**To do**
For the data below, give again exactly the lines from the one containing "DFT results" through the one containing "r2SCAN and HSE06", both ends included, and no others.

===== Material supplied

{"formula": "CsCa2Nb3O10", "sg": "P21/c", "xc": "r2SCAN", "bulk modulus [GPa]": 90}
{"formula": "trigonal CaGaAlSi", "sg": "No. 164", "xc": "PBEsol", "bulk modulus [GPa]": 58}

DFT results

r2SCAN+U predicts that manganese titanium oxide (Mn$_2$TiO$_6$) (P$\bar{3}$1m) (at 600 kelvin) has a lattice thermal conductivity along the a axis within a single 100 nm grain of 6.0 W/m-K, a lattice thermal conductivity along the b axis within a single 100 nm grain of 6.0 W/m-K and a c-axis lattice thermal conductivity of a single 100 nm grain of 5.2 W/m-K.
r2SCAN and HSE06 gives CuS2O7 (P-1) a total (electronic + ionic) dielectric constant of 5.2.
r2SCAN+SOC predicts that negative charge carriers (e⁻) in Ba$_2$Bi$_2$O$_2$Se$_3$ (C2/m) (remark: The undoped crystal's own electrons and holes change the coefficient by 10 μV/K or more up to 10¹⁸ per cm³ at 900 K, and the second set's often at heavier doping and lower temperature too. Those values hang on the gap, and on giving electrons and holes the same relaxation time. r2SCAN usually makes a gap too narrow. HSE06 gives these bands a gap of 1.42 eV) has a thermoelectric power (TEP) at 300 K with doping of 1e+18 per cubic centimetre of -571 μV/K, a thermoelectric power (TEP) at 300 K with doping of 1e+19 per cubic centimetre of -373 μV/K, a thermoelectric power (TEP) at 300 K with doping of 1e+20 per cubic centimetre of -179 μV/K and a thermoelectric power (TEP) at 300 K with doping of 1e+21 per cubic centimetre of -24 μV/K.
r2SCAN+rVV10 gives tin sulfide (SnS) (P$\bar{1}$) a mass-specific isochoric heat capacity at 298 K of 0.314 J/(g K).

==========

**Response area**
DFT results

r2SCAN+U predicts that manganese titanium oxide (Mn$_2$TiO$_6$) (P$\bar{3}$1m) (at 600 kelvin) has a lattice thermal conductivity along the a axis within a single 100 nm grain of 6.0 W/m-K, a lattice thermal conductivity along the b axis within a single 100 nm grain of 6.0 W/m-K and a c-axis lattice thermal conductivity of a single 100 nm grain of 5.2 W/m-K.
r2SCAN and HSE06 gives CuS2O7 (P-1) a total (electronic + ionic) dielectric constant of 5.2.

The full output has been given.